Print exactly the lines below between the line holding "electron injection barrier: 0.56 eV" and the line holding "electron injection barrier: 1.41 eV", inclusive, and nothing more.
+ + + + +
Estimates, from a fitted model

Columns: ML-estimated fundamental gap [electron volts]; ML-estimated volume per atom [Å³]
Zn₂YAg₅S₆ (zinc yttrium silver sulfide) | 1.8 20
Cs₂AgBr₂I₀.₉₇Cu₀.₀₃ | 3.5 40
Rb2LiPSe4 | 2.4 30
K₃Sb₁.₅Bi₀.₅Br₉ | 2.4 36
CaTiSe (calcium titanium selenide) | 1.1 22
Ca₂NiRuO₆ (calcium nickel ruthenium oxide) | 0.41 11.1
Al₂BP₃O₁₂ | 8.3 12.2
P₀.₇As₀.₃ | 0.18 20
Ag2CdGeTe4 | 0.73 31
Ga₄SnTe₇ (gallium tin telluride) | 1.2 32
ZrF₃.₈Cl₀.₂ | 7.1 13.6
Cs₂AgBi₀.₄₄Sb₀.₅₆Br₆ (Fm3̄m) | 2.1 36
Gd(AgS)₃ | 1.8 21
SrZnGeS₄ | 3.4 24
RbSrB₅O₉ (P2₁/c) | 4.5 12.3
ZnSb₂S₄ | 1.8 24
K₃(Ag₄Se₃)₂ | 1.0 24
Ge0.4Pd0.6Br4 | 1.6 33
Hf₀.₁Ti₀.₉O₂ (hafnium titanium oxide) (I4₁/amd) | 3.2 11.4
Tl₂SF₆ | 4.5 17.9
Al3CuTe5 | 2.1 29
Zn₃Ga₂S₆ (zinc gallium sulfide) | 3.3 20
AlAsS₃ (Cmc2₁) | 2.4 22
SiBi₂Te₄ | 0.22 31
K₂Te₃Se₃O₁₄.₇₂S₁.₂₈ | 3.6 15.9
As₂Al (P2₁/c) | 1.1 21
In₀.₅Ga₀.₅As₀.₆P₀.₄ | 1.3 24
CsNbSeO₆ | 3.6 17.0
Li₀.₉₅Mg₀.₀₅BF₄ | 11.6 12.3
Cs₂AgAlCl₆ (cesium silver aluminum chloride) | 5.0 30
AgGdMgS₃ (silver gadolinium magnesium sulfide) | 2.6 21
Se₀.₉₉Te₀.₀₁O₂ | 4.2 14.7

# Neural-network predictions (not calculations)

| formula | space group | theory | result |
|---|---|---|---|
| Sc₆Zr₃Te₆Se₇ | Immm, #71 | ML-HSE | predicted band gap 0.00 eV |
| VCaSb₂O₈ | Cmmm, #65 | ML-r²SCAN+U | hole mass 12.3 m_e |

Q: What does ML-r2SCAN give for Sc<sub>3</sub>NiRu<sub>2</sub>Al<sub>3</sub> [P-62m]?
A: The plasma frequency ω<sub>p</sub> is 3.64 eV.

Q: What does ML-r²SCAN+rVV10 give for KRh<sub>2</sub>Sb<sub>2</sub> [Pnma]?
A: The plasma frequency ω<sub>p</sub> is 2.77 eV.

{"formula": "monoclinic C2H3Cd2N3O5S", "sg": "C2/c, #15", "xc": "ML-r2SCAN+rVV10 shifted to the HSE06 gap", "index of refraction at 589 nm": 1.74}
{"formula": "monoclinic RbEr(SO4)2", "sg": "P2_1/m, #11", "xc": "ML-r2SCAN shifted to the HSE06 gap", "index of refraction at 589 nm": 1.62}
{"formula": "orthorhombic Fr2NiSe2", "sg": "Ibam, #72", "xc": "ML-r2SCAN+rVV10 shifted to the HSE06 gap", "index of refraction at 589 nm": 2.41}
{"formula": "triclinic C10H15N9Mg", "sg": "P-1, #2", "xc": "ML-r2SCAN+rVV10 shifted to the HSE06 gap", "index of refraction at 589 nm": 1.76}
ML estimates for possibly hypothetical materials (not simulated directly)

## Au2Bi/Si (100) metal-semiconductor junction, with segregated Ca
ML-r2SCAN with HSE06 band edges results
remark: this method failed a lab check
electron injection barrier: 0.43 eV

## Zr2Si/SiGe (110) metal-semiconductor junction
ML-r2SCAN with HSE06 band edges results
remark: this method failed a lab check
electron injection barrier: 0.56 eV

## Nb3Sb/In2AsP (110) metal-semiconductor junction
ML-r2SCAN with HSE06 band edges results
remark: this method failed a lab check
electron injection barrier: -0.02 eV

## TiSb2 on AlGaN2(000-1)
ML-r2SCAN with HSE06 band edges results
remark: this method failed a lab check
electron injection barrier: 1.41 eV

A fitted model's guesses (not calculations).

ZnTiTa2O8 [P2]; ML-r²SCAN; shear modulus: 74 GPa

Rb₄PuF₁₀ (I4₁/amd) was studied in ML-r2SCAN meta-GGA, where its static relative permittivity equals 6.34.

Al₂₂In₅GaN₂₈ (Cm) was studied in ML-r2SCAN meta-GGA, where its static relative permittivity equals 8.8.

Crystal  Theory  Remark  Formation energy per atom (E_form) [eV/atom]
amorphous 63SiO₂·28.1Al₂O₃·8.9Nb₂O₅  ML-r²SCAN+rVV10  a learned potential made the glass  -3.0
a-Ga₂₀P₉Te₆₇S₄  ML-r²SCAN+rVV10  a learned potential made the glass  -0.1
amorphous 68.3ZrO₂·22Ta₂O₅·9.8HfO₂  ML-r²SCAN+rVV10  a learned potential made the glass  -3.4
amorphous 37GeO₂·34HfO₂·29TiO₂  ML-r²SCAN+rVV10  a learned potential made the glass  -2.8
amorphous N64Lu21Ta8Zr7 oxide  ML-r²SCAN+rVV10  a learned potential made the glass  -2.1
a-La₀.₆₉Ti₀.₃₁O₀.₆₆₂N₀.₆₆₂  ML-r²SCAN+rVV10  a learned potential made the glass  -2.6
amorphous 36.1Al₂O₃·42.2SrO·21.8HfO₂  ML-r²SCAN+rVV10  a learned potential made the glass  -3.4
amorphous As56Sn15Te29  ML-r²SCAN+rVV10  a learned potential made the glass  0.1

# Predictions of a model fitted to DFT for possibly hypothetical materials (not first-principles results)

We ran ML-r²SCAN, quasi-harmonic to first order on orthorhombic Y₅IrGe₂ (Imm2, #44) and found that its average linear CTE at 300 K (r2SCAN) is 11.0 ×10⁻⁶ K⁻¹.
When cubic MnCuCoSi (F4̄3m, #216) is calculated with ML-r²SCAN, the direction-averaged coefficient of linear thermal expansion (CLTE) at 300 K is 12.7 ×10⁻⁶ K⁻¹.
When ScMoN2 (P4/mmm) is calculated with ML-r²SCAN, the direction-averaged coefficient of linear thermal expansion (CLTE) at 300 K is 7.0 ×10⁻⁶ K⁻¹.
We ran ML-r²SCAN+rVV10, quasi-harmonic to first order on hexagonal Ti₂MnCo₃ (P6₃/mmc, #194) and found that its average linear CTE at 300 K (r2SCAN) is 9.7 ×10⁻⁶ K⁻¹.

| crystal | symmetry | method | work function [eV] |
|---|---|---|---|
| (011)-oriented Y10Al6Co3Ni surface | #51 | ML-DFT-r2SCAN | 3.17 |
# ML estimates for known or invented materials (not simulated directly)

At the ML-r²SCAN level, SnMg6O8 (space group Fm-3m, #225) shows a phonon free energy Fph(298 K) of 53 meV/atom.
According to ML-r²SCAN, MnCuTeS4 (space group Imma, #74) has a phonon free energy Fph(298 K) of -13 meV/atom.
According to ML-r²SCAN, Zn4Mg12RbCs3As12 (space group P1, #1) has a phonon free energy Fph(298 K) of -29 meV/atom.
According to ML-r2SCAN+rVV10, YbTe (space group Fm-3m, #225) has a phonon free energy Fph(298 K) of -68 meV/atom.
At the ML-r²SCAN level, Na2BaTh2N4 (space group R-3m) shows a phonon free energy Fph(298 K) of -1 meV/atom.
According to ML-r²SCAN, ScInO3 (space group Pnma, #62) has a phonon free energy Fph(298 K) of 36 meV/atom.
According to ML-r²SCAN, Y22BaN2O32 (space group P321, #150) has a phonon free energy Fph(298 K) of 28 meV/atom.
According to ML-r2SCAN+U, Ba2MnPoO6 (space group Fm-3m) has a phonon free energy Fph(298 K) of 9 meV/atom.
At the ML-r2SCAN+rVV10 level, Cr3AsP2Se9S3 (space group C2/m, #12) shows a phonon free energy Fph(298 K) of -14 meV/atom.
At the ML-r²SCAN level, NaKO (space group I4/mmm, #139) shows a phonon free energy Fph(298 K) of -7 meV/atom.
At the ML-r²SCAN level, BiOsTe (space group P21/c, #14) shows a phonon free energy Fph(298 K) of -35 meV/atom.
According to ML-r²SCAN, TaSeO5 (space group P1, #1) has a phonon free energy Fph(298 K) of 40 meV/atom.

compound	symmetry	case	theory	remark	result
two-layer PdAsTe slab	-	-	ML-r2SCAN+rVV10	this method failed a lab check	reversible work of separation per unit interface area 0.534 J/m^2
tetragonal double perovskite Sr₂GaSbO₆	-	Sb_{Ga} defect	ML-HSE	further charges may be stable	trap level Et − Ev (0/-) 3.65 eV
(011)-oriented AgPdNbO₄ surface	#74	-	ML-BEEF-vdW, on RPBE's structures	-	energy of adsorption Ead of hydrogen at the BEEF-vdW level -0.60 eV
In₀.₁₈₇₅Ga₀.₈₁₂₅As₀.₂₅Sb₀.₇₅/InₓAl₁₋ₓSb (x = 0.5) heterojunction, (001) orientation, at the in-plane lattice constant of InP	-	-	ML-HSE06 + SOC	this method failed a lab check	band offset CBM(second layer) − CBM(first layer) 0.27 eV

Neural-network predictions for possibly hypothetical materials (not simulated directly).

Task: estimate the ML-r²SCAN result for the DyPS₄(001) surface (P-1, No. 2) (remark: 4f levels left out).
Answer: E_vac − E_VBM 6.83 eV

Values estimated by a neural network (not first-principles results).

formula  space group  system  functional  result
hexagonal Zn4AsPI2  P6_3/mmc  temperature: 300  ML-r2SCAN+rVV10  mean lattice thermal conductivity with one isotope of each element at 300 K by the Boltzmann equation in r2SCAN 1.0 W/(m K)
rhombohedral ordered Ba3As0.5P1.5  R3m  T = 300 K  ML-r2SCAN+rVV10  isotopically pure lattice thermal conductivity 1.1 W/(m K)
monoclinic magnesium selenite (MgSeO3)  P2_1/c  T = 300 K  ML-r2SCAN meta-GGA  isotopically pure lattice thermal conductivity 6 W/(m K)
zincblende Ge0.5Sn0.5  -  T = 300 K  ML-r2SCAN meta-GGA  isotopically pure lattice thermal conductivity 42 W/(m K)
compound & functional & remark & ΔE$_{c}$ (GaAs$_{0.875}$Sb$_{0.125}$ relative to Ge) [eV] \\
\hline
Ge–GaSb$_{0.125}$As$_{0.875}$ heterointerface, strained to Si$_{0.75}$Ge$_{0.25}$ (001) & ML-HSE06 with spin–orbit coupling & this method failed a lab check & -0.06 \\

Q: What does ML-HSE06 give for the (201) facet of PdSiS₃ [#51] (from the bulk band edges)?
A: The ionization potential (IP) is 6.49 eV.

Task: estimate the ML-r²SCAN on a learned potential's paths result for palladium diffusion via vacancies in Pd₂Ga [#62] (path: the easiest).
Answer: diffusion barrier 0.99 eV

Q: What does ML-r²SCAN with HSE06's shift give for amorphous 64.3HfO₂·27.6TiO₂·6.1ZrO₂·2Al₂O₃ (remark: a learned potential made the glass; this method failed a lab check)?
A: The estimated optical band gap Eg from the Tauc plot is 4.32 eV.

Task: estimate the ML-r²SCAN+rVV10 result for MgPdAl [Pnma].
Answer: estimated bandgap energy 0.00 eV

Q: What does ML-r²SCAN+rVV10 with HSE06 band edges give for Al on Sn's site in BaAu2SnS4 [C2221] (remark: further charges may be stable)?
A: The (0/−1) thermodynamic transition level above the valence band edge is 0.03 eV.

Q: What does ML-r²SCAN with HSE06 band edges give for nitrogen at the oxygen position in lanthanum hafnium oxide [#227] (remark: further charges may be stable)?
A: The (0/−1) thermodynamic transition level above the valence band edge is 1.90 eV.

Q: What does ML-r²SCAN give for Al₄Mo₂Er [#139]?
A: The bulk elastic modulus is 140 GPa.

Q: What does ML-r²SCAN+rVV10 give for bilayer GeO (remark: this method failed a lab check)?
A: The interfacial work of separation is 0.439 J/m^2.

Surrogate-model predictions for materials that may not exist (not calculations)

formula	symmetry	theory	predicted lowest direct bandgap [eV]
monoclinic ZnCs2SbH	P2_1/m	ML-HSE	2.2
triclinic LaSiF6	P-1	ML-HSE	4.7
Pb3(CO4)2	C2/c	ML-HSE	4.7
orthorhombic CdTe2O5	Pbcn	ML-HSE	3.7
trigonal ScF3	P-3c1	ML-r²SCAN	7.3
Ba9Sb2Se6	Cmcm	ML-r²SCANh	1.5
RbGdMnTe3	Cmcm	ML-r²SCAN+rVV10	1.6
triclinic C8H12N3	P-1	ML-HSE	4.4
ML estimates for possibly hypothetical materials.

1. Cs2PbBr4 (space group Pnma): ML-HSE predicted band gap E_g 4.33 eV
2. TcRe2Sc2Mg3LuN12 (space group P-1, No. 2): ML-QSGW predicted band gap E_g 2.84 eV
3. tin manganese oxide (SnMnO4) (space group C2/c, No. 15): ML-HSE predicted band gap E_g 3.05 eV
4. BaNb2F11 (space group Ibam): ML-HSE predicted band gap E_g 0.08 eV
5. mercury cadmium zinc selenide (HgCd2ZnSe4) (space group I-42m, No. 121): ML-HSE predicted band gap E_g 1.25 eV
6. SrZnNi2F8 (space group P2/m): ML-HSE predicted band gap E_g 6.14 eV
7. Y2AsN2 (space group I4/mmm): ML-HSE predicted band gap E_g 0.00 eV
8. AmSCl3 (space group C2/c, No. 15): ML-HSE predicted band gap E_g 2.05 eV
9. K4SeO4Te (space group Pmc21, No. 26): ML-HSE predicted band gap E_g 3.29 eV
10. magnesium hafnium nitride (Mg2Hf5N8) (space group C2/m, No. 12): ML-HSE predicted band gap E_g 1.72 eV
11. Sm3Cu6Sn5 intermetallic (space group Immm, No. 71): ML-HSE (remark: 4f levels left out) predicted band gap E_g 0.00 eV
12. magnesium titanium zirconium nitride (Mg3Ti2ZrN6) (space group C2/m, No. 12): ML-HSE predicted band gap E_g 1.59 eV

Machine-learning estimates for materials that may not exist (not simulated directly)

Calculations on Tm2MgNiO6 (P2_1/c, monoclinic) with ML-r²SCAN yield a crystallographic density D_x of 8.3 g cm⁻³.

With ML-r2SCAN+rVV10, we obtain for Sr3Zn2Sb4 (C2/m, monoclinic) an elastic anisotropy (universal index) of 0.5.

Zr₀.₅₈Si₀.₄₂OxNy glass (N/(N+O) = 0.5) was studied in ML-r²SCAN (remark: a learned potential made the glass), where its static dielectric constant equals 18.9.
the Ta₅B₆(010)/MgSe₂(110) interface was studied in ML-r2SCAN+rVV10 with HSE06 band edges (remark: this method failed a lab check), where its electron barrier equals 1.23 eV.
Sc2Mn3V4 (C2/c) was studied in ML-r²SCAN, where its plasma frequency equals 1.80 eV.
The (100) face of RbCl (Pm3̄m) (from the bulk band edges) was studied in ML-r2SCAN+rVV10, where its ionization energy equals 6.20 eV.
amorphous Ti58Hf30Ga12 oxide was studied in ML-r2SCAN+rVV10 (remark: a learned potential made the glass), where its Young's modulus equals 129 GPa.
Within ML-r2SCAN+U, YFeO₃ (Pnma) (remark: without LO-TO splitting) is found to have a highest zone-center phonon frequency of 654 cm-1.
HgBeSi2N3P (P1) was studied in ML-r2SCANh, where its static dielectric constant equals 11.7.
The (011) face of Zr₆RuRh₅ (Cmmm) was studied in ML-r²SCAN, where its surface energy equals 1.80 J/m2.
Within ML-r2SCAN with HSE06 band edges, PtIn2 on Ge(001) (remark: this method failed a lab check) is found to have an electron barrier of 0.69 eV.
Within ML-HSE06, interstitial oxygen (Oᵢ) in LiGaO₂ (I4₁/amd) (remark: further charges may be stable) is found to have a transition level above valence band (+1/0) of 0.99 eV.
The (112̄) face of Ag₆Au₂Ga (C2/m) was studied in ML-r²SCAN, where its adsorption energy of H by r2SCAN equals 0.10 eV.
Na6UO6 (P4/n) was studied in ML-r²SCAN, where its estimated band gap equals 2.37 eV.
the MgV₂O₆(101̄)/Ge(100) heterointerface, coincidence cell 2 was studied in ML-r2SCAN+rVV10 with HSE06 band edges, where its valence offset (film less substrate) equals -3.58 eV.
single-layer GaS in contact with Pb(110) was studied in ML-r2SCAN+rVV10 with HSE06 band edges (remark: this method failed a lab check), where its electron barrier equals 0.42 eV.
Within ML-PBEsol, MnCo₃Ga₄ (P4/mmm) is found to have a phonon-limited resistivity at 300 K of 12.6 μΩ cm.
Within ML-r²SCAN, the (111) face of Ti₃ZnB₂MoRu₃ (P4/mbm) is found to have a work function of 4.19 eV.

Surrogate-model predictions (not simulated directly).

Calculations on TbNiIn2 (Cmcm) with ML-r2SCAN (remark: without LO-TO splitting) yield a highest-frequency Γ mode without LO–TO splitting of 195 cm⁻¹.
Calculations on Ba6Ga9Si3Ni2Ge (P4/mmm, #123) with ML-r2SCAN yield an electron-phonon resistivity at 300 K of 80 uOhm cm.
Calculations on ordered Sn0.1Si0.9 (R3m, #160) with ML-r2SCAN yield an electronic dielectric permittivity εel (r2SCAN meta-GGA) of 12.3.
With ML-r2SCAN+rVV10, we obtain for amorphous Al72Mg25Nb3 oxide (remark: a learned potential made the glass) a formation energy per atom of -3.16 eV/atom.
Calculations on CsPbVSe4 (P-1) with ML-r2SCAN yield a total (electronic + ionic) dielectric constant of 15.3.
Calculations on yttrium on the strontium site in SrBi2Ta2O9 (Cmc21, #36) with ML-r2SCAN with HSE06 band edges (remark: further charges may be stable) yield a trap level Et − Ev (0/1+) of 3.83 eV.
With ML-r2SCAN+rVV10 with HSE06 band edges, we obtain for hexagonal Mg(0001) on top of cubic CaO(100) (remark: this method failed a lab check) an Ec − EF at the interface of 1.70 eV.
Calculations on cubic ThSe(100)/cubic KF(100), fit 2 with ML-r2SCAN+rVV10 (remark: this method failed a lab check) yield a work of separation per unit area of 0.36 J/m^2.
Calculations on the a-SiO2/a-HfO2 interface with Bi–La oxide interlayer (cation ratio 50:50) with ML-r2SCAN (remark: a learned potential made the glass; this method failed a lab check; the HfO2 is largely crystalline) yield a threshold-voltage change (ΔVTH) of -0.713 V.
With ML-r2SCAN, we obtain for the (3-2-11) facet of Dy2Rh12P7 (P-3, #147) a r2SCAN-calculated oxygen adsorption energy ΔE_O of -0.59 eV.
With ML-r2SCAN with HSE06 band edges, we obtain for an aluminum antisite on the chromium site in Al5Cr5S6O9 (P31m, #157) (remark: further charges may be stable) a trap level Et − Ev (0/1+) of 0.33 eV.
With ML-HSE06, we obtain for SrSmGaO4 (P1, #1) (remark: 4f levels left out) an estimated band-gap energy of 5.28 eV.
Calculations on Na2Ca3O6 (C2/m, #12) with ML-r2SCAN yield a formation enthalpy of -2.19 eV/atom.
With ML-r2SCAN, we obtain for La5Ir2Ag (I4/mcm, #140) an ωp of 2.27 eV.
With ML-r2SCAN+rVV10, we obtain for melt-quenched amorphous Si23Al7.1In2.8La2.5O64.6 (remark: a learned potential made the glass) a Young modulus of 73 GPa.
With ML-r2SCAN+rVV10, we obtain for amorphous Si75N25 at 2.402 g/cm³ (remark: a learned potential made the glass) a Young modulus of 137 GPa.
Estimates, from a fitted model

# ML-estimated work function [electronvolts]; ML-estimated melting point T_m [kelvin]; ML-estimated mean atomic volume [Å^3]; ML-estimated modulus of compression [gigapascals]
ZrS1.6Se0.4 is 5.3, 1600, 23.1, 38.2
Na6Fe3N4 is 3.0, 1100, 15.58, 51
scandium manganese bismuth sulfide Sc2Mn3Bi6S15 is 4.8, 1200, 22.8, 48.9
barium oxide BaO6 is 4.9, 610, 15.70, 24.4
In2Si3F7 is 4.7, 470, 17.77, 15.9
lanthanum strontium boride La0.83Sr0.17B6 is 2.5, 2900, 10.34, 169
calcium strontium cobalt arsenide Ca0.95Sr0.05Co1.86As2 is 4.3, 1400, 16.67, 66
titanium nitride Ti2N3 is 4.3, 2100, 9.77, 262
gadolinium silicide GdSi2 is 4.0, 1800, 18.61, 91
SrBr6 is 5.3, 450, 34.6, 11.4
BiBr3C5H12Te2 (P21/c) is 4.8, 460, 15.35, 11.0
SiS is 5.1, 1200, 21.6, 28.2
Cs2AgBiBr5.51I0.49 is 5.0, 820, 36.8, 22.7
manganese palladium copper antimonide MnPd0.1Cu0.9Sb is 4.4, 1100, 19.12, 63
zinc tin nitride Zn0.8Sn1.2N2 is 4.8, 1500, 13.56, 134
SbSe6Br0.04I0.96F6 is 5.6, 500, 23.3, 16.1
Si0.51Ge0.49 is 4.9, 1400, 21.2, 86
iron platinum selenide Fe0.94Pt0.06Se is 5.0, 1200, 18.84, 34.6
InOCl is 5.4, 1400, 19.05, 37.2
+ + + + +
> [Output for this exercise]
electron injection barrier: 0.56 eV

## Nb3Sb/In2AsP (110) metal-semiconductor junction
ML-r2SCAN with HSE06 band edges results
remark: this method failed a lab check
electron injection barrier: -0.02 eV

## TiSb2 on AlGaN2(000-1)
ML-r2SCAN with HSE06 band edges results
remark: this method failed a lab check
electron injection barrier: 1.41 eV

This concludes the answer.